§ **PROBLEM DETAILS**
Only what runs from the line with "Calculations on Ti2Nb2CoRu3" to the final line of the records below should be given again, word for word.

───── EXTRACTED INFORMATION

{"compound": "rhombohedral scandium osmium boride (Sc2OsB)", "space_group": "R-3m", "method": "r2SCAN meta-GGA", "formation energy per atom [eV atom⁻¹]": 0.03}
{"compound": "cubic lanthanum chromium oxide (La2CrO6)", "space_group": "Fm-3m", "method": "DFT (PBE)", "magnetic moment [Bohr magnetons per atom]": 0.00}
Computed values

Calculations on Ti2Nb2CoRu3 (Fmmm) with DFT (PBE) yield a total magnetic moment per atom of 0.24 μ_B/atom.
With DFT (PBEsol), we obtain for the (100) Cu2SrO3 surface (Pmmn, #59) (6.0 Å thick) a calculated band gap of 0.00 eV.
With HSE06@PBE, we obtain for a 2D sheet of ZnCdBr4 (C2/m, #12) (1L) a calculated minimum direct band gap of 4.483 eV.
Calculations on a sheet of GaS (R3m) (1 layer) with PBE+D3(BJ) yield a mean nearest-neighbour (NN) spacing of 2.357 Å, a vertical distance between the top and bottom atoms of 4.671 Å and a lattice parameter a of 3.606 Å.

──────────

§ **OUTPUT OF THE EXERCISE**
Calculations on Ti2Nb2CoRu3 (Fmmm) with DFT (PBE) yield a total magnetic moment per atom of 0.24 μ_B/atom.
With DFT (PBEsol), we obtain for the (100) Cu2SrO3 surface (Pmmn, #59) (6.0 Å thick) a calculated band gap of 0.00 eV.
With HSE06@PBE, we obtain for a 2D sheet of ZnCdBr4 (C2/m, #12) (1L) a calculated minimum direct band gap of 4.483 eV.
Calculations on a sheet of GaS (R3m) (1 layer) with PBE+D3(BJ) yield a mean nearest-neighbour (NN) spacing of 2.357 Å, a vertical distance between the top and bottom atoms of 4.671 Å and a lattice parameter a of 3.606 Å.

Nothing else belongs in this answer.